→ **Exercise brief**: Find the line in the entries below that contains "## C16 Zr2Fe". Repeat it exactly, and every line after it through the line that contains "DOS within ~0.2 eV of EF: 0.556".

- - - -

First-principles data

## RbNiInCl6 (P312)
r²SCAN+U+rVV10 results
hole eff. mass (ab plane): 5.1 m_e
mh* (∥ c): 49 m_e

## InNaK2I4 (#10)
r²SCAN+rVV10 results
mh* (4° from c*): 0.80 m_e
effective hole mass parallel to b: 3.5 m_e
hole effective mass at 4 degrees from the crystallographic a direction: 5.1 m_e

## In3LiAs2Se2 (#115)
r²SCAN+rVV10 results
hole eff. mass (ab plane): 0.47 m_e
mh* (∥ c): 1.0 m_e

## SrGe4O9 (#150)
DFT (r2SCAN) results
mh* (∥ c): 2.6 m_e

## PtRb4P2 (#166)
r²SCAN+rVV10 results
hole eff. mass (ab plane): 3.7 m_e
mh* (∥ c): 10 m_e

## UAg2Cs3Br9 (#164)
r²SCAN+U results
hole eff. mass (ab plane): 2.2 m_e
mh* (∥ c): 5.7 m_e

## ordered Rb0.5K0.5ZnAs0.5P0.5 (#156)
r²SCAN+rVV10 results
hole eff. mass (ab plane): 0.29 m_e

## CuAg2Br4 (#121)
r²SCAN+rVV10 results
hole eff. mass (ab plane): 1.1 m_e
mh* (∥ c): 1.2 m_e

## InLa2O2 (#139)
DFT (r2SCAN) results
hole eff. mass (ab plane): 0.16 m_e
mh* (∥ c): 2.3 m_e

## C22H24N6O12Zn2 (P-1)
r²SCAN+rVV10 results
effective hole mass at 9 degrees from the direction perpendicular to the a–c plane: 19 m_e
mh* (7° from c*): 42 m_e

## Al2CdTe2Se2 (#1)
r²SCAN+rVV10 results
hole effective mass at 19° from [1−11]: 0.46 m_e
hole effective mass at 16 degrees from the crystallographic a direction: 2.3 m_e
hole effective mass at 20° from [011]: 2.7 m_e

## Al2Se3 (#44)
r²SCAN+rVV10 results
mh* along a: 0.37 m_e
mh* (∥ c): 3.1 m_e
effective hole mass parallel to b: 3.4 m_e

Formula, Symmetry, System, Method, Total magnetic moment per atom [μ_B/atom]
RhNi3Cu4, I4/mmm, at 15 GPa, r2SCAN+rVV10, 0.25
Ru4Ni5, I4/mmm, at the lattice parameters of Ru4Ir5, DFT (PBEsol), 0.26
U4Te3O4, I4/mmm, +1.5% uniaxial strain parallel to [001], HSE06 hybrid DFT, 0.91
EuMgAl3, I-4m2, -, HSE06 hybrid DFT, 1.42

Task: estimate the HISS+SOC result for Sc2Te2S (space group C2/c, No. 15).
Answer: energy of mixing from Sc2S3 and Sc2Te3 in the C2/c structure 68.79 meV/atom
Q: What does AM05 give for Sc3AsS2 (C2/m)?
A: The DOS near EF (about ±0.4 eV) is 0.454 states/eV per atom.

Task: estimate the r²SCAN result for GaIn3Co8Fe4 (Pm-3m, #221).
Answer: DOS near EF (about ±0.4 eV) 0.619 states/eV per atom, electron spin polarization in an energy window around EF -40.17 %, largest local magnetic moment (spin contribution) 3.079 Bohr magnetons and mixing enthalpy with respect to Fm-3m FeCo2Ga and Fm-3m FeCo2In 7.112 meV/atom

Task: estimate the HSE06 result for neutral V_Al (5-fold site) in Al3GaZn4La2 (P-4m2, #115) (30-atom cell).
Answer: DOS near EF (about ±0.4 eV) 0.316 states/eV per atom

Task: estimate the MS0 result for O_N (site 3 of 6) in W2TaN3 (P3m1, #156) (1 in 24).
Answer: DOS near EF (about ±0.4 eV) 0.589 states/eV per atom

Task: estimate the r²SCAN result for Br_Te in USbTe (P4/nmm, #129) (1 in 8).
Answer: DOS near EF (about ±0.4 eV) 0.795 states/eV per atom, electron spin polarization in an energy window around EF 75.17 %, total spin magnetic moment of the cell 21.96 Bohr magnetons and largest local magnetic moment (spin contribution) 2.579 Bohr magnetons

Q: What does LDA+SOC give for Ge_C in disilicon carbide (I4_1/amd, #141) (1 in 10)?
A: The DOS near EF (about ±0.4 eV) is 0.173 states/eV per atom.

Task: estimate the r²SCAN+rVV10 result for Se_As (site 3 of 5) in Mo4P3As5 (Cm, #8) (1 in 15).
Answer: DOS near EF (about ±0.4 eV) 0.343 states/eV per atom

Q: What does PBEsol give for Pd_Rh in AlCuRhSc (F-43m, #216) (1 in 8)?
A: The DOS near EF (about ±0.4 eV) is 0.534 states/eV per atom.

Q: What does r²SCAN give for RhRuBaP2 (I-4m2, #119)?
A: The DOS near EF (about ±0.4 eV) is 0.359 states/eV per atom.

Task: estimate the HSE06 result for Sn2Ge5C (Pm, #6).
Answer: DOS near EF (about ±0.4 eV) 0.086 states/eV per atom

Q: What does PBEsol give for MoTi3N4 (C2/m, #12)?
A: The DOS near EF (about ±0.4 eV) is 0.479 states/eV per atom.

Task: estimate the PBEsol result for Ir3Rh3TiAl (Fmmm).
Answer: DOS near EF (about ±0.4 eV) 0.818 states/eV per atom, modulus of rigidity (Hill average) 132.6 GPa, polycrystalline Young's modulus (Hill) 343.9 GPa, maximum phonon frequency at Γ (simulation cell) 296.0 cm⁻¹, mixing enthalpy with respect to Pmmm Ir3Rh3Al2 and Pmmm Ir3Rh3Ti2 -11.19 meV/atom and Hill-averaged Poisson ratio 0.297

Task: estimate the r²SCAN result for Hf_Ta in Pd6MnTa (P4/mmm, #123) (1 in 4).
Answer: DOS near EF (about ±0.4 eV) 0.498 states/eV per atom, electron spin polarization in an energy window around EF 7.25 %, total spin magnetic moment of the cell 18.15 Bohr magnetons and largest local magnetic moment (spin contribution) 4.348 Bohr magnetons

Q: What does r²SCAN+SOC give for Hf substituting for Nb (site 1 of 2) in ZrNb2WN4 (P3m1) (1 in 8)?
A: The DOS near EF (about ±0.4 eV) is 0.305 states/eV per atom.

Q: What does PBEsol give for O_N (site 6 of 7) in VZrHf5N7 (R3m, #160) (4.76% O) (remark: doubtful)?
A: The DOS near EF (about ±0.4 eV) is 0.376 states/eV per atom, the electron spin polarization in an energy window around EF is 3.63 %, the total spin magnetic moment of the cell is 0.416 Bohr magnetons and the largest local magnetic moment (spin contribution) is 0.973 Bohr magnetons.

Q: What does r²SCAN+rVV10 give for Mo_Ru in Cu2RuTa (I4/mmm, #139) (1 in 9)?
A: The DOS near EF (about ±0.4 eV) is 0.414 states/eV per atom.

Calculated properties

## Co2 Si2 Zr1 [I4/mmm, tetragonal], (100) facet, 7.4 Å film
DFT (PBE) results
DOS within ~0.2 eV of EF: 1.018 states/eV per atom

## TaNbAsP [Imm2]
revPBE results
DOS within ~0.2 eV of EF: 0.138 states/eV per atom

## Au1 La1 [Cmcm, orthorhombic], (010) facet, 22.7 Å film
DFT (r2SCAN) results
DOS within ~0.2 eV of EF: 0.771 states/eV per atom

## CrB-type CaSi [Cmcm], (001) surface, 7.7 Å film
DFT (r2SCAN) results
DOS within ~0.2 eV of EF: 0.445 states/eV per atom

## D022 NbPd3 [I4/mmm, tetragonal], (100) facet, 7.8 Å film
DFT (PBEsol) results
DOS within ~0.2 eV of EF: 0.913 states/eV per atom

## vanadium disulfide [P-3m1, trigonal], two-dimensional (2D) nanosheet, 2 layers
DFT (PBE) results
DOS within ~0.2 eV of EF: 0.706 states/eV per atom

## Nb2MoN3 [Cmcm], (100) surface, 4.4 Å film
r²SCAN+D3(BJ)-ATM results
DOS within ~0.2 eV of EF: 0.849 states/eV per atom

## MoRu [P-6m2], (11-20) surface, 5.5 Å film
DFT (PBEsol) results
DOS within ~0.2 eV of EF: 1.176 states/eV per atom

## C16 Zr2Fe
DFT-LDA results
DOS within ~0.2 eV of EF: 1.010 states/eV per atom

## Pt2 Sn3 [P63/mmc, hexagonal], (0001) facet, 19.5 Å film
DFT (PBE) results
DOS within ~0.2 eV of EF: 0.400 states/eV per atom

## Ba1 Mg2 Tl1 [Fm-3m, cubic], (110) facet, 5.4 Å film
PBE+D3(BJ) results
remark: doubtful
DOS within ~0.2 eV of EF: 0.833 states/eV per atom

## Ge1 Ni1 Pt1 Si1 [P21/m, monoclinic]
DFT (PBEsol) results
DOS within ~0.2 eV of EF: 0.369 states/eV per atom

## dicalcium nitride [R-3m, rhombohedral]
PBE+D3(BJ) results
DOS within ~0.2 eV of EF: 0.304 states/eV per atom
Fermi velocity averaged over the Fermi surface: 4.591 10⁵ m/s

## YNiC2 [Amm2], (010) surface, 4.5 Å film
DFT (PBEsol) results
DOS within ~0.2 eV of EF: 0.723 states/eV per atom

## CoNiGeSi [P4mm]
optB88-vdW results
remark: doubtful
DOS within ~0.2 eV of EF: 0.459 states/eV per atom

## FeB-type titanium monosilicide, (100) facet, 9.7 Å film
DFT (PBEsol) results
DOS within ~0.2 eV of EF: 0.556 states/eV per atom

- - - -

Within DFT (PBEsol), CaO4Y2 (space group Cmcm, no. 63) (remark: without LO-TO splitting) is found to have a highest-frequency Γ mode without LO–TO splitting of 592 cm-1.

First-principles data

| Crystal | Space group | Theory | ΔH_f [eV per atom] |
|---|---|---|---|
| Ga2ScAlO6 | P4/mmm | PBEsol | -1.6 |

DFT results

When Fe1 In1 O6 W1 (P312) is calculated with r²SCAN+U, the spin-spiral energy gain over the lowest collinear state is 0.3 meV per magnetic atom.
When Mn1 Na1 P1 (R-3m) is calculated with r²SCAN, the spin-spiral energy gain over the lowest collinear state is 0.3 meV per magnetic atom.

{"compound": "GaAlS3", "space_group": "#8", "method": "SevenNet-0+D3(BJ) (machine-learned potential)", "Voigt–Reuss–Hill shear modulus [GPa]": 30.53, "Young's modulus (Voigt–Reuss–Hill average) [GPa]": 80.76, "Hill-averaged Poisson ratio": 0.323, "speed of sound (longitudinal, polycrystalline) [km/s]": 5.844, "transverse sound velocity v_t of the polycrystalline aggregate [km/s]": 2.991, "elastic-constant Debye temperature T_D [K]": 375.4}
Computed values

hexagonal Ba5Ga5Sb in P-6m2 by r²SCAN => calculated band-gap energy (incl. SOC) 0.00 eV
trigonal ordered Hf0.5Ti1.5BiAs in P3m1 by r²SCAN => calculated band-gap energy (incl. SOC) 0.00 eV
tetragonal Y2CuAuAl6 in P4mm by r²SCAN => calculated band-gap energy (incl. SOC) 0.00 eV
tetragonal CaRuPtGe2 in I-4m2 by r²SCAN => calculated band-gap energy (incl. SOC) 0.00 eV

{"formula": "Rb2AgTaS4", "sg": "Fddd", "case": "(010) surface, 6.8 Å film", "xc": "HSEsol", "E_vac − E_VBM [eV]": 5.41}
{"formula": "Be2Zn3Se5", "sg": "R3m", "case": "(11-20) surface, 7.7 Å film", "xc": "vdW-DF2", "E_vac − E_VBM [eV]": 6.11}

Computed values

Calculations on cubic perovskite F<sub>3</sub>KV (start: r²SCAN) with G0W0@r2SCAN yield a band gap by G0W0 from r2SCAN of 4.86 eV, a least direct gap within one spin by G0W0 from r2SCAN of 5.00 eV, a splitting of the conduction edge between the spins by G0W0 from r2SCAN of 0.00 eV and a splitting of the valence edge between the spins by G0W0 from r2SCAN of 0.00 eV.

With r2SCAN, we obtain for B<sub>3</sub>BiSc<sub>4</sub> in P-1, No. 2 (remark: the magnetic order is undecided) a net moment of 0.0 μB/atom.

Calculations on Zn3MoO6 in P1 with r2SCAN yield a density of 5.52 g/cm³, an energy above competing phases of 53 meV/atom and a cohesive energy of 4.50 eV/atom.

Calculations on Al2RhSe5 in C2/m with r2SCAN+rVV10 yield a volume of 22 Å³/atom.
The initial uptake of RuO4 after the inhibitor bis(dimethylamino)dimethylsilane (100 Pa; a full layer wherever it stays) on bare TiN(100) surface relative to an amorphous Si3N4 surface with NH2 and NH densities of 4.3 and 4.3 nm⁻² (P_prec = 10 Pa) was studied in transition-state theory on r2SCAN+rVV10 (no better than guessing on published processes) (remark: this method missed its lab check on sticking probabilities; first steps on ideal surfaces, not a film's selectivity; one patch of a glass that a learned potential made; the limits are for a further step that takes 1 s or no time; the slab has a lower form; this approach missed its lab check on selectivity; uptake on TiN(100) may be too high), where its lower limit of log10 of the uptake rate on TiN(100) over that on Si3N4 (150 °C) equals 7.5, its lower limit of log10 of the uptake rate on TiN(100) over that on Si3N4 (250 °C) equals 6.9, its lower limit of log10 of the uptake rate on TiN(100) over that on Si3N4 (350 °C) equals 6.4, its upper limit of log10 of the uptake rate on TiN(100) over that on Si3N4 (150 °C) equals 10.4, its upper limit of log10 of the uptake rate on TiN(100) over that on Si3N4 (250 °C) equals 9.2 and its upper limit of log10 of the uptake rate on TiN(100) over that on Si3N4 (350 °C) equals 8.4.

- - - -

→ **Result of the task**:
## C16 Zr2Fe
DFT-LDA results
DOS within ~0.2 eV of EF: 1.010 states/eV per atom

## Pt2 Sn3 [P63/mmc, hexagonal], (0001) facet, 19.5 Å film
DFT (PBE) results
DOS within ~0.2 eV of EF: 0.400 states/eV per atom

## Ba1 Mg2 Tl1 [Fm-3m, cubic], (110) facet, 5.4 Å film
PBE+D3(BJ) results
remark: doubtful
DOS within ~0.2 eV of EF: 0.833 states/eV per atom

## Ge1 Ni1 Pt1 Si1 [P21/m, monoclinic]
DFT (PBEsol) results
DOS within ~0.2 eV of EF: 0.369 states/eV per atom

## dicalcium nitride [R-3m, rhombohedral]
PBE+D3(BJ) results
DOS within ~0.2 eV of EF: 0.304 states/eV per atom
Fermi velocity averaged over the Fermi surface: 4.591 10⁵ m/s

## YNiC2 [Amm2], (010) surface, 4.5 Å film
DFT (PBEsol) results
DOS within ~0.2 eV of EF: 0.723 states/eV per atom

## CoNiGeSi [P4mm]
optB88-vdW results
remark: doubtful
DOS within ~0.2 eV of EF: 0.459 states/eV per atom

## FeB-type titanium monosilicide, (100) facet, 9.7 Å film
DFT (PBEsol) results
DOS within ~0.2 eV of EF: 0.556 states/eV per atom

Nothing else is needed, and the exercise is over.